- [WHAT YOU ARE ASKED TO DO]:
Return the data below exactly, but only from the line containing "monoclinic CrCuO4 in" through the line containing "tetragonal As4CdCuSi2 in", with both of those lines included.

BEGIN MATERIAL SHOWN

Surrogate-model predictions for materials that may not exist:

formula	space group	case	theory	remark	result
Mg3TeO6	R-3	Al on Mg's site, in the growth that favours it most	ML-r2SCAN with HSE06 band edges	further charges may be stable	formation energy (E_F = E_g/2) 0.51 eV
Pb₃Si₂Se₆	No. 167	Ag in an interstitial position	an ML model of the study of a defect (r2SCAN, against HSE06's band edges)	further charges may be stable	defect formation energy at mid-gap under the most favorable growth conditions 0.43 eV
Mn₂HfS₄	No. 91	P incorporated on the S sublattice, in the growth limit that most favours this defect	ML-r2SCAN with HSE06 band edges	further charges may be stable	formation energy (E_F = E_g/2) 1.32 eV
Al₂GeSb₂	No. 113	Er incorporated on the Al sublattice, in the growth limit that most favours this defect	ML-r2SCAN+rVV10 with HSE06 band edges	further charges may be stable	formation energy (E_F = E_g/2) 1.94 eV
BaIn2O4	P21/m	Zn on In's site, in the growth that favours it most	ML-r2SCAN with HSE06 band edges	further charges may be stable	formation energy (E_F = E_g/2) 0.76 eV
Pb2ZrTiO6	R3m	Mn on Zr's site, in the growth that favours it most	ML-r2SCAN with HSE06 band edges	further charges may be stable	formation energy (E_F = E_g/2) 0.18 eV
TeO₂	No. 92	Br incorporated on the Te sublattice	an ML model of the study of a defect (r2SCAN, against HSE06's band edges)	further charges may be stable	defect formation energy at mid-gap under the most favorable growth conditions 2.22 eV
CaCd3Se4	P-43m	Cd on Ca's site, in the growth that favours it most	ML-r2SCAN+rVV10 with HSE06 band edges	further charges may be stable	formation energy (E_F = E_g/2) -0.14 eV
BaSiN₂	No. 64	K incorporated on the Ba sublattice, in the growth limit that most favours this defect	ML-r2SCAN with HSE06 band edges	further charges may be stable	formation energy (E_F = E_g/2) -0.34 eV
Ca4Sc3Sb3Se2S11	P21/m	Sb on S's site, in the growth that favours it most	ML-r2SCAN+rVV10 with HSE06 band edges	further charges may be stable	formation energy (E_F = E_g/2) 1.54 eV
HgCdZn2O4	I-42m	Zn on Hg's site, in the growth that favours it most	ML-r2SCAN+rVV10 with HSE06 band edges	further charges may be stable	formation energy (E_F = E_g/2) -0.07 eV
GaAl3Sb4	P-43m	O on Sb's site, in the growth that favours it most	ML-r2SCAN+rVV10 with HSE06 band edges	further charges may be stable	formation energy (E_F = E_g/2) 3.35 eV
YThAsTe₂	No. 11	Mg incorporated on the Y sublattice, in the growth limit that most favours this defect	ML-r2SCAN+rVV10 with HSE06 band edges	further charges may be stable	formation energy (E_F = E_g/2) 0.94 eV
Sr₂AlGeP	No. 11	Ni incorporated on the Ge sublattice, in the growth limit that most favours this defect	ML-r2SCAN+rVV10 with HSE06 band edges	further charges may be stable	formation energy (E_F = E_g/2) 2.35 eV
VSbO₄	No. 15	Si incorporated on the vanadium sublattice, in the growth limit that most favours this defect	ML-r2SCAN with HSE06 band edges	further charges may be stable	formation energy (E_F = E_g/2) 1.14 eV
ZnGa2SiAs4	I-42m	P on Si's site, in the growth that favours it most	ML-r2SCAN with HSE06 band edges	further charges may be stable	formation energy (E_F = E_g/2) 1.19 eV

Approximate values from a learned model for materials that may not exist (not calculations):

Formula  Theory  Remark  Barrier height Φ_Bn [eV]
GdSi/InAs(110) Schottky contact  ML-r2SCAN with HSE06 band edges  this method failed a lab check; 4f levels left out  -0.54
YGa2/InGaAs2(001) Schottky contact  ML-r2SCAN with HSE06 band edges  this method failed a lab check  -0.28
TiNi2Ga/Si(111) Schottky contact, with segregated Mg  ML-r2SCAN with HSE06 band edges  this method failed a lab check  0.36
Mg2Er/AlN(0001) Schottky contact  ML-r2SCAN with HSE06 band edges  this method failed a lab check; 4f levels left out  2.62
VN on Ge(110)  ML-r2SCAN with HSE06 band edges  this method failed a lab check  0.72
La2Sn5 on 3C-SiC(110)  ML-r2SCAN with HSE06 band edges  this method failed a lab check  0.66
Hf5Si3/Si(110) Schottky contact, with segregated Se  ML-r2SCAN with HSE06 band edges  this method failed a lab check  0.33
La/AlN(000-1) Schottky contact  ML-r2SCAN with HSE06 band edges  this method failed a lab check  2.44
InBi/GaSb(100) Schottky contact  ML-r2SCAN with HSE06 band edges  this method failed a lab check  0.47
Au2Ga/GaAs(110) Schottky contact  ML-r2SCAN with HSE06 band edges  this method failed a lab check  0.87
LaIr2/ZnO(000-1) Schottky contact  ML-r2SCAN with HSE06 band edges  this method failed a lab check  0.05
RuSb/InAlAs2(001) Schottky contact  ML-r2SCAN with HSE06 band edges  this method failed a lab check  0.64
RhPb2 on GaN(0001)  ML-r2SCAN with HSE06 band edges  this method failed a lab check  0.63
MgRh/Si(100) Schottky contact, with segregated Bi  ML-r2SCAN with HSE06 band edges  this method failed a lab check  0.49
NbB2 on GaN(0001)  ML-r2SCAN with HSE06 band edges  this method failed a lab check  1.74
Zr3Ir/Si(100) Schottky contact, with segregated Au  ML-r2SCAN with HSE06 band edges  this method failed a lab check  0.27
PdSn3 on InGaP2(001)  ML-r2SCAN with HSE06 band edges  this method failed a lab check  0.92
Nb2Se on ZnSe(001)  ML-r2SCAN with HSE06 band edges  this method failed a lab check  1.19
PdBi2/ZnTe(001) Schottky contact  ML-r2SCAN with HSE06 band edges  this method failed a lab check  1.33
RhBi/Si(111) Schottky contact, with segregated As  ML-r2SCAN with HSE06 band edges  this method failed a lab check  0.47
PtGe/SiGe(110) Schottky contact  ML-r2SCAN with HSE06 band edges  this method failed a lab check  0.86
NiZn on Si(110), with segregated Bi  ML-r2SCAN with HSE06 band edges  this method failed a lab check  0.36
HfSi on F-terminated diamond(110)  ML-r2SCAN with HSE06 band edges  this method failed a lab check  0.80
LaPt2/InAs(100) Schottky contact  ML-r2SCAN with HSE06 band edges  this method failed a lab check  -0.63
ScRh/6H-SiC(000-1) Schottky contact  ML-r2SCAN with HSE06 band edges  this method failed a lab check  1.58
La5Si3/GaN(0001) Schottky contact  ML-r2SCAN with HSE06 band edges  this method failed a lab check  0.42
LaZn5/Ga2AsSb(110) Schottky contact  ML-r2SCAN with HSE06 band edges  this method failed a lab check  0.04
ErSb/AlN(0001) Schottky contact  ML-r2SCAN with HSE06 band edges  this method failed a lab check; 4f levels left out  2.38
Ni2Ga3/Si(111) Schottky contact, with segregated Sr  ML-r2SCAN with HSE06 band edges  this method failed a lab check  0.44
MgB2/InGaAs2(001) Schottky contact  ML-r2SCAN with HSE06 band edges  this method failed a lab check  -0.26
HfGa3/β-Ga2O3(010) Schottky contact  ML-r2SCAN with HSE06 band edges  this method failed a lab check  0.15
YGa2/ZnO(0001) Schottky contact  ML-r2SCAN with HSE06 band edges  this method failed a lab check  -0.83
Values estimated by a neural network for real and hypothetical materials.

ML-HSE06, on the structure from r2SCAN run on KBiP2O7 [No. 5] finished: HSE06 electronic dielectric constant = 2.89
ML-HSE06 + spin-orbit coupling run on In0.375Al0.625N/Cd0.1875Zn0.8125O on ZnO(0001) (remark: this method failed a lab check) finished: conduction-band offset (second layer minus the first layer) = -0.47 eV
ML-r2SCAN+rVV10 run on PSeBr [No. 14] finished: average electron effective mass = 0.92 m_e
ML-r2SCAN with HSE06 band edges run on Ag2Al2SeS3 [No. 5], chlorine-for-sulfur substitution (Cl_S), under the most favorable growth conditions for the defect (remark: further charges may be stable) finished: formation energy for EF in the middle of the band gap = 0.86 eV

According to ML-HSE06, Ca₂Sc₂CMo₂ in P3̄m1 has a predicted electronic band gap of 0.00 eV.
At the ML-HSE06 level, C8H10 in P21/c shows a predicted electronic band gap of 5.08 eV.
According to ML-HSE06, BiAc₂NpO₈ in P2/m has a predicted electronic band gap of 1.94 eV.
According to ML-HSE06, La₃Ti₂₁In₈Fe₁₆ in Cm has a predicted electronic band gap of 0.00 eV.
According to ML-r2SCAN, the (100) surface of Bi2MgO4 (P42/mbc) has a surface energy of 0.48 J/m2.
At the ML-r2SCAN level, the (101) surface plane of AgFePO4 (No. 62) shows a surface energy of 0.62 J/m2.
At the ML-r²SCAN+rVV10 level, the (10-10) surface plane of Sr4LiAg3As4S16 (No. 146) shows a surface energy of 0.45 J/m2.
At the ML-r2SCAN level, the (112) surface plane of Ra3Sr2Ti2N6 (No. 15) shows a surface energy of 0.74 J/m2.
According to ML-r2SCAN, the (111) surface plane of Ni4AuZn5 (No. 123) has a surface energy of 1.55 J/m2.
At the ML-r²SCAN+rVV10 level, the (001) surface plane of Al5Sb3Se3 (No. 25) shows a surface energy of 0.64 J/m2.
At the ML-r2SCAN level, the (01-18) surface of Th2C (R-3m) shows a surface energy of 1.00 J/m2.
At the ML-r2SCAN level, the (103) surface plane of Ba3GeSe2 (No. 71) shows a surface energy of 0.34 J/m2.
At the ML-r²SCAN+rVV10 level, the (011) surface plane of Ga5As3S3 (No. 33) shows a surface energy of 0.75 J/m2.
According to ML-r2SCAN, the (001) surface of LiGaTiSe4 (Pc) has a surface energy of 0.22 J/m2.
According to ML-r2SCAN, the (0001) surface plane of ZrAsTe (No. 162) has a surface energy of 0.08 J/m2.
At the ML-PBEsol level, the (0001) surface plane of Al3O3(PO4) (No. 157) shows a surface energy of 1.42 J/m2.
At the ML-r2SCAN level, the (112) surface of ThPt (Pmmn) shows a surface energy of 1.21 J/m2.
According to ML-r2SCAN, the (131) surface plane of U8GaNi8Pd7 (No. 65) has a surface energy of 1.48 J/m2.
At the ML-r2SCAN level, the (100) surface of PoS3 (C2/m) shows a surface energy of 0.09 J/m2.
According to ML-r²SCAN+rVV10, the (02-1) surface plane of CsSbBrF3 (No. 2) has a surface energy of 0.22 J/m2.
According to ML-r2SCAN, the (211) surface of Ta13C2 (P42/mnm) has a surface energy of 2.93 J/m2.
At the ML-r²SCAN+rVV10 level, the (11-22) surface plane of La6Co2Rh (No. 162) shows a surface energy of 0.77 J/m2.
According to ML-r2SCAN, the (07-72) surface plane of ScTi6Rh7 (No. 148) has a surface energy of 1.90 J/m2.
According to ML-r2SCAN, the (110) surface of Pt2CuPTeSe3 (Pmn21) has a surface energy of 0.45 J/m2.
At the ML-r²SCAN+rVV10 level, the (0001) surface plane of KAl2GeAs (No. 156) shows a surface energy of 0.52 J/m2.
According to ML-r²SCAN+rVV10, the (10-1) surface of LaMg5TeSe6 (P21) has a surface energy of 0.51 J/m2.
At the ML-r2SCAN level, the (11-20) surface plane of ScHfSbO6 (No. 149) shows a surface energy of 1.44 J/m2.
At the ML-r²SCAN+rVV10 level, the (10-14) surface of Ag2TiOS2 (R3) shows a surface energy of 0.58 J/m2.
# Learned estimates of DFT results for real and hypothetical materials (not first-principles results)

Rb3Sb in P63/mmc by ML-r2SCAN+rVV10 (remark: without LO-TO splitting) => top optical phonon 108 cm-1
monoclinic Pb7S24Si8Sn in P21/c by ML-r2SCAN+rVV10 (remark: without LO-TO splitting) => top optical phonon 616 cm-1
orthorhombic CaO5Te2 in Pbcn by ML-r2SCAN (remark: without LO-TO splitting) => top optical phonon 823 cm-1
BaRu2N8 in C2/m by ML-r2SCAN (remark: without LO-TO splitting) => top optical phonon 1998 cm-1
triclinic CuGeMgO6V in P-1 by ML-r2SCAN+U (remark: without LO-TO splitting) => top optical phonon 847 cm-1
Cd(BF4)F in C2/c by ML-r2SCAN (remark: without LO-TO splitting) => top optical phonon 1111 cm-1
KMgAlZnS4 in P6322 by ML-r2SCAN (remark: without LO-TO splitting) => top optical phonon 479 cm-1
C20H11Br2NO2 in P-1 by ML-r2SCAN (remark: without LO-TO splitting) => top optical phonon 3088 cm-1
rhombohedral Bi4Se3 in R-3m by ML-r2SCAN+rVV10 (remark: without LO-TO splitting) => top optical phonon 166 cm-1
monoclinic LiO8W2Y in P2/c by ML-HSE06 (remark: without LO-TO splitting) => top optical phonon 947 cm-1
LuAgSeS in Cmm2 by ML-r2SCAN (remark: without LO-TO splitting) => top optical phonon 283 cm-1
monoclinic CrCuO4 in P21/m by ML-r2SCAN+U (remark: without LO-TO splitting) => top optical phonon 977 cm-1
Cd2ZnSe2S in Imm2 by ML-r2SCAN (remark: without LO-TO splitting) => top optical phonon 290 cm-1
tetragonal As4CdCuSi2 in I-4 by ML-r2SCAN (remark: without LO-TO splitting) => top optical phonon 387 cm-1
monoclinic O8V3Zn in C2/m by ML-PBEsol+U (remark: without LO-TO splitting) => top optical phonon 988 cm-1
monoclinic Ag2HgS2SiTe2 in C2 by ML-r2SCAN (remark: without LO-TO splitting) => top optical phonon 483 cm-1
GdLaGaScS6 in P-1 by ML-HSE06 (remark: without LO-TO splitting) => top optical phonon 385 cm-1
tetragonal F15FePt3Sc2 in I41/amd by ML-r2SCAN (remark: without LO-TO splitting) => top optical phonon 631 cm-1
Ni6O11 in P1 by ML-r2SCAN+U (remark: without LO-TO splitting) => top optical phonon 748 cm-1
cubic HoNiSb in F-43m by ML-r2SCAN (remark: without LO-TO splitting) => top optical phonon 176 cm-1
orthorhombic NbO4Sc in Pnc2 by ML-PBEsol (remark: without LO-TO splitting) => top optical phonon 809 cm-1
orthorhombic Ba2Fe2O5 in Ima2 by ML-r2SCAN (remark: without LO-TO splitting) => top optical phonon 680 cm-1
FeZrF7 in C2/m by ML-r2SCAN+U (remark: without LO-TO splitting) => top optical phonon 671 cm-1
trigonal BF7K3Na in P3m1 by ML-r2SCAN (remark: without LO-TO splitting) => top optical phonon 1007 cm-1
cubic Ca2O6WZn in Fm-3m by ML-r2SCAN (remark: without LO-TO splitting) => top optical phonon 865 cm-1
orthorhombic O5Si2Zn in Cmcm by ML-r2SCAN (remark: without LO-TO splitting) => top optical phonon 1105 cm-1
tetragonal Cl5Sn2Tl in I4/mcm by ML-r2SCAN+rVV10 (remark: without LO-TO splitting) => top optical phonon 245 cm-1
monoclinic As2BaO8Ti in C2/m by ML-r2SCAN+U (remark: without LO-TO splitting) => top optical phonon 961 cm-1
orthorhombic AlHgPSe in Pca21 by ML-r2SCAN+rVV10 (remark: without LO-TO splitting) => top optical phonon 430 cm-1
monoclinic Ca2IrO6Sc in P21/c by ML-r2SCAN (remark: without LO-TO splitting) => top optical phonon 756 cm-1
Mg2CdCrN4 in Cm by ML-r2SCAN (remark: without LO-TO splitting) => top optical phonon 863 cm-1
GeI2 in P42/nmc by ML-r2SCAN+rVV10 (remark: without LO-TO splitting) => top optical phonon 171 cm-1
compound, symmetry, system, theory, remark, result
monoclinic KBa2V2F11 (potassium barium vanadium fluoride), "C2/m, monoclinic", at 300 K, ML-r2SCAN+U, -, lattice thermal conductivity without isotope scattering 1.11 W/mK
Si0.0625Ge0.9375/Si0.5Ge0.5 on Si0.25Ge0.75(001), -, -, ML-HSE06+SOC, this method failed a lab check, valence band offset E_v(Si0.0625Ge0.9375) − E_v(Si0.5Ge0.5) 0.35 eV
monoclinic Sc5TiO5 (scandium titanium oxide), "C2/m, monoclinic", -, ML-r2SCAN, -, G 91 GPa
monoclinic CsTeSe3, "P21/c, monoclinic", "Cs vacancy defect (VCs), in the growth that favours it most", ML-r2SCAN+rVV10 with HSE06 band edges, further charges may be stable, formation energy ΔE_f with the Fermi level at the center of the bandgap 0.05 eV
Pt3Si (110)/Ag2SiO3 (001), -, -, ML-r2SCAN+rVV10, this method failed a lab check, work of separation W_sep 2.14 J m⁻²
monoclinic Ba2ZrTiO6 (barium zirconium titanium oxide), "Cm, monoclinic", (010)-oriented surface, ML-r2SCAN, -, surface energy 1.25 J m⁻²
NaTaO3/La0.5Y0.5Al0.75Lu0.25O3 grown on Sr0.5Pb0.5SnO3(001), -, -, an ML model of a dielectric-dependent hybrid+SOC, this method failed a lab check, valence band offset E_v(NaTaO3) − E_v(La0.5Y0.5Al0.75Lu0.25O3) -0.05 eV
HfScB4, Pbam, (041) surface, ML-r2SCAN, -, workfunction 3.98 eV
kesterite Cu2ZnGeTe4, -, "Al-for-Zn substitution (AlZn), in the growth that favours it most", ML-r2SCAN+rVV10 with HSE06 band edges, further charges may be stable, formation energy ΔE_f with the Fermi level at the center of the bandgap 0.36 eV
monoclinic Na2Rb4Be2O5 (sodium rubidium beryllium oxide), "C2/m, monoclinic", -, ML-r2SCAN, -, hole effective mass 13.0 m0
Ti3NbAl3, P63/m, "Al and Ti on each other's sites, charge: 0", ML-r2SCAN, -, formation energy of a pair of neighbouring anti-site defects 1.06 eV
orthorhombic Sr2RhS3N, "Cmme, orthorhombic", -, ML-r2SCAN, -, plasma frequency ω_p 2.29 eV
trigonal BiTiSbO6, "P-31c, trigonal", at 300 K, ML-r2SCAN, -, lattice thermal conductivity without isotope scattering 2.78 W/mK
orthorhombic Y3Se4 (yttrium selenide), "Pbam, orthorhombic", (120)-oriented surface, ML-r2SCAN, -, O adsorption energy (r2SCAN) -1.76 eV
monoclinic Sr2GeO4, "P2/c, monoclinic", (110)-oriented surface, ML-r2SCAN, -, E_vac − E_VBM 5.39 eV
orthorhombic perovskite BaTiO3 (010)/NaCl (110), -, -, ML-r2SCAN+rVV10, this method failed a lab check, work of separation W_sep 0.95 J m⁻²
Rb2PdBr3F, Amm2, -, ML-r2SCAN, -, hole effective mass 4.5 m0
tetragonal Sc3Sn intermetallic, "I4/mmm, tetragonal", (101)-oriented surface, ML-r2SCAN, -, surface energy 1.33 J m⁻²
orthorhombic Pr3NiGa10 intermetallic, "Pmmm, orthorhombic", -, ML-r2SCAN, -, electron-phonon resistivity at 300 K 36.9 uOhm cm
monoclinic Sr3Au2Ge2 (strontium gold germanide), "C2/m, monoclinic", -, ML-r2SCAN, -, estimated energy band gap 0.00 eV
"amorphous Sn–Ga–Zn–O (15.7 at.% Sn, 15.3 at.% Ga, 7.3 at.% Zn and 61.7 at.% O)", -, -, ML-r2SCAN+rVV10, a learned potential made the glass, energy of formation ΔE_f -1.82 eV atom⁻¹
monoclinic Sr2Ca intermetallic, "C2, monoclinic", -, ML-r2SCAN, -, heat of formation 0.02 eV atom⁻¹
orthorhombic Zr2RuIrB4 (zirconium ruthenium iridium boride), "Pmn21, orthorhombic", (010)-oriented surface, an ML model of the study of adsorption in HSE06 (starting from r2SCAN's structures), -, E_ad of F using HSE06 -1.33 eV
monolayer BiOI on Ti(0001), -, -, ML-r2SCAN+rVV10 with HSE06 band edges, this method failed a lab check, Schottky barrier Φ_n -0.64 eV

Estimates, from a fitted model

Columns: ML-estimated E_g [eV]; ML-estimated volume per atom [Å³]; ML-estimated coefficient of linear thermal expansion [10⁻⁶/K]; ML-estimated formation enthalpy [eV/atom]
Cs2P4Zn5 = 1.4 23 19.9 -0.48
MnBC5Cl1.8Br0.2O5 = 4.0 17.5 13.5 -1.0
AsCsPbS4 = 2.0 29 24.3 -0.59
Na4O5Se = 3.7 12.5 27.4 -1.7
Ce2Tm3Fe5S16 = 0.74 19.7 11.6 -1.4
Tl2S3 = 1.7 26 20.7 -0.24
GaHg3PSe4Br4 = 2.2 29 24.0 -0.52
Br4Pb = 2.1 36 32.3 -0.56
Al0.39Ga0.61As = 1.9 23 5.7 -0.51
Yb0.8Y0.2BrO = 3.3 19.8 14.8 -3.1
Sr2ZnAs2 = 1.3 27 14.7 -1.0
Rb2Se0.5S0.5Br6 = 2.1 33 41.0 -1.0
STe = 1.4 28 27.9 0.00
DyRbSe2 = 3.0 30 16.0 -2.0
CsY2Ti2Se2O5 = 1.4 18.1 13.2 -3.0
CsTa3S2O12 = 3.9 15.2 9.8 -2.4
NdSe0.03S0.97Br = 3.0 28 17.3 -2.3
STbTe = 1.0 25 12.6 -1.7
GeKLa7Se13 = 1.9 27 14.4 -2.0
Ag2BaS4Si = 2.4 23 13.7 -1.1
AsPb0.82Eu0.18Se3 = 1.1 27 15.8 -0.40
GaO3Yb = 3.9 11.2 8.6 -3.0
Ga0.92B0.08N = 3.5 11.1 4.6 -0.73
BaBiCuSe3 = 1.0 27 15.8 -1.0
Sr2B4.9N0.1ClO9 = 6.3 12.2 15.4 -2.9
TmAl6TlAg2Te12 = 1.5 31 11.4 -0.62
Cl2Mn3Nd2O5 = 3.3 15.6 13.0 -2.7
Li2Zr0.04C0.96N2 = 4.5 11.7 22.0 -0.69
CaH5C5O6 = 4.3 10.1 21.6 -1.0
Lu0.92Tm0.08VO4 = 3.7 12.9 4.7 -3.1
BiClO4PY = 3.4 15.6 11.7 -2.6
Br3P2Zn4 = 2.5 23 18.7 -0.78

Estimates from a network trained on simulations (not calculations):

Y₆Zr₇As₃Se₆S₃O₂ (P1) was studied in ML-DFT-r2SCAN, where its E_form equals -1.97 eV per atom.
Within ML-DFT-r2SCAN, Sr₅SnGe₅ (R3m) is found to have an E_form of -0.66 eV per atom.
Mg₅CuAgPt (P6₃/mmc) was studied in ML-r2SCAN+U, where its E_form equals -0.36 eV per atom.
Within ML-r2SCAN+U, Ag₃Mo₂H₃O₉ (Im-3m) is found to have an E_form of -1.20 eV per atom.
Within ML-r2SCAN+rVV10, C₆H₇BrFN (P-1) is found to have an E_form of -0.22 eV per atom.
Within ML-DFT-r2SCAN, Sc₃Zr₇C₉ (R-3m) is found to have an E_form of -0.87 eV per atom.
Within ML-r2SCAN+U, Ba2FeOsSe2O4 (P1) is found to have an E_form of -1.87 eV per atom.
Within ML-DFT-r2SCAN, sodium yttrium oxide (NaYO₂) (R-3m) is found to have an E_form of -3.04 eV per atom.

END MATERIAL SHOWN

- [RESULT OF THE EXERCISE]:
monoclinic CrCuO4 in P21/m by ML-r2SCAN+U (remark: without LO-TO splitting) => top optical phonon 977 cm-1
Cd2ZnSe2S in Imm2 by ML-r2SCAN (remark: without LO-TO splitting) => top optical phonon 290 cm-1
tetragonal As4CdCuSi2 in I-4 by ML-r2SCAN (remark: without LO-TO splitting) => top optical phonon 387 cm-1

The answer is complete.